▶ Your task: In total, how many lines of the data contain the word "magnesium"? Only that number is wanted.
__________________________________________________
Q: What does ML-HSE06 give for P on Se's site in Cd3BeSe4 (P-43m) (remark: further charges may be stable)?
A: The transition level above valence band (+1/0) is 0.27 eV.

Task: estimate the ML-r²SCAN+rVV10 with HSE06 band edges result for a missing erbium atom (VEr) in ErCuS₂ (#62) (remark: further charges may be stable; 4f levels left out).
Answer: transition level above valence band (+1/0) 0.32 eV

Q: What does ML-DD-RSH-CAM give for a missing antimony atom (VSb) in CdIn₄Sb₄Se (#160) (remark: further charges may be stable)?
A: The transition level above valence band (+1/0) is 0.33 eV.

Task: estimate the ML-HSE06 result for substitutional fluorine on the sulfur site (FS) in Cd₅TeS₄ (#119) (remark: further charges may be stable).
Answer: transition level above valence band (+1/0) 1.33 eV

Q: What does ML-r²SCAN with HSE06 band edges give for substitutional oxygen on the magnesium site (OMg) in Mg₂Si₂AsP₃ (#5) (remark: further charges may be stable)?
A: The transition level above valence band (+1/0) is 0.46 eV.

Q: What does ML-r²SCAN with HSE06 band edges give for substitutional nitrogen on the oxygen site (NO) in Bi₂₅GaO₃₉ (#1) (remark: further charges may be stable)?
A: The transition level above valence band (+1/0) is 0.57 eV.

Q: What does ML-HSE06 give for Cr on Cu's site in Cu2AlBSe4 (I-4) (remark: further charges may be stable)?
A: The transition level above valence band (+1/0) is 0.71 eV.

Task: estimate the ML-DD-RSH-CAM result for a missing antimony atom (VSb) in HfZr₂Ni₄Sb₄ (#111) (remark: further charges may be stable).
Answer: transition level above valence band (+1/0) 0.42 eV

Q: What does ML-HSE06 give for substitutional boron on the carbon site (BC) in C₁₀H₁₀O₄S₂ (#2) (remark: further charges may be stable)?
A: The transition level above valence band (+1/0) is 0.64 eV.

Task: estimate the ML-HSE06 result for substitutional vanadium on the molybdenum site in In₂MoO₆ (#136) (remark: further charges may be stable).
Answer: transition level above valence band (+1/0) 0.72 eV

Q: What does ML-DD-RSH-CAM give for substitutional oxygen on the arsenic site (OAs) in CaGa₂As₂ (#166) (remark: further charges may be stable)?
A: The transition level above valence band (+1/0) is 0.01 eV.

Task: estimate the ML-r²SCAN with HSE06 band edges result for a native nitrogen interstitial (Nᵢ) in CeNI (#129) (remark: further charges may be stable).
Answer: transition level above valence band (+1/0) 1.06 eV

Q: What does ML-r²SCAN with HSE06 band edges give for a missing oxygen atom (VO) in Mg₆HfO₈ (#225) (remark: further charges may be stable)?
A: The transition level above valence band (+1/0) is 4.10 eV.

Q: What does ML-HSE06 give for substitutional fluorine on the oxygen site (FO) in RaSn(BO₃)₂ (#148) (remark: further charges may be stable)?
A: The transition level above valence band (+1/0) is 4.41 eV.

Q: What does ML-DD-RSH-CAM give for an interstitial hydrogen atom (Hᵢ) in chalcopyrite BeSnN₂ (remark: further charges may be stable)?
A: The transition level above valence band (+1/0) is 2.73 eV.

Task: estimate the ML-r²SCAN with HSE06 band edges result for substitutional molybdenum on the indium site (Mo_In) in InVO₄ (#13) (remark: further charges may be stable).
Answer: transition level above valence band (+1/0) 2.66 eV

Task: estimate the ML-DD-RSH-CAM result for an interstitial hydrogen atom (Hᵢ) in MgHgSe₂ (#156) (remark: further charges may be stable).
Answer: transition level above valence band (+1/0) 1.59 eV

Q: What does ML-HSE06 give for substitutional tantalum on the barium site (TaBa) in barium tetragermanate-type BaSi₄O₉ (#150) (remark: further charges may be stable)?
A: The transition level above valence band (+1/0) is 4.26 eV.

Q: What does ML-HSE06 give for a native arsenic interstitial (Asᵢ) in Ga₇BAs₈ (#8) (remark: further charges may be stable)?
A: The transition level above valence band (+1/0) is 0.34 eV.

Q: What does ML-DD-RSH-CAM give for substitutional iron on the magnesium site (FeMg) in Mg₂CdSe₃ (#9) (remark: further charges may be stable)?
A: The transition level above valence band (+1/0) is 1.39 eV.

Q: What does ML-HSE06 give for substitutional germanium on the phosphorus site (GeP) in LiPSe₂ (#9) (remark: further charges may be stable)?
A: The transition level above valence band (+1/0) is 0.39 eV.

Q: What does ML-r²SCAN with HSE06 band edges give for a native gadolinium interstitial (Gdᵢ) in GdV₂ZnAsO₈ (#1) (remark: further charges may be stable)?
A: The transition level above valence band (+1/0) is 2.00 eV.

Task: estimate the ML-r²SCAN with HSE06 band edges result for substitutional nitrogen on the oxygen site (NO) in ZnSnO₃ (#161) (remark: further charges may be stable).
Answer: transition level above valence band (+1/0) 1.04 eV

Task: estimate the ML-HSE06 result for a missing hafnium atom (VHf) in pyrochlore Gd₂Hf₂O₇ (remark: further charges may be stable).
Answer: transition level above valence band (+1/0) 1.46 eV

Q: What does ML-HSE06 give for Ho on Ag's site in YAgSe2 (P21/c) (remark: further charges may be stable; 4f levels left out)?
A: The transition level above valence band (+1/0) is 1.75 eV.

Task: estimate the ML-HSE06 result for substitutional gadolinium on the strontium site (GdSr) in Sr₆SeTe₅ (#12) (remark: further charges may be stable; 4f levels left out).
Answer: transition level above valence band (+1/0) 2.51 eV

Task: estimate the ML-r²SCAN with HSE06 band edges result for La on Ba's site in BaMg5As4 (P-3m1) (remark: further charges may be stable).
Answer: transition level above valence band (+1/0) 1.38 eV

Q: What does ML-r²SCAN with HSE06 band edges give for a native oxygen interstitial (Oᵢ) in Y₂MgSc₄O₁₃ (#146) (remark: further charges may be stable)?
A: The transition level above valence band (+1/0) is 1.04 eV.

Q: What does ML-DD-RSH-CAM give for interstitial H in HfTiO4 (I41/a) (remark: further charges may be stable)?
A: The transition level above valence band (+1/0) is 4.12 eV.

Task: estimate the ML-HSE06 result for substitutional titanium on the aluminum site (TiAl) in AlTaO₄ (#12) (remark: further charges may be stable).
Answer: transition level above valence band (+1/0) 3.96 eV

Q: What does ML-r²SCAN with HSE06 band edges give for substitutional chromium on the tantalum site (CrTa) in Ta₂O₅ (#12) (remark: further charges may be stable)?
A: The transition level above valence band (+1/0) is 1.18 eV.

Task: estimate the ML-HSE06 result for a native oxygen interstitial (Oᵢ) in BaBi₂B₄O₁₀ (#14) (remark: further charges may be stable).
Answer: transition level above valence band (+1/0) 0.85 eV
__________________________________________________
▶ Answer section: 2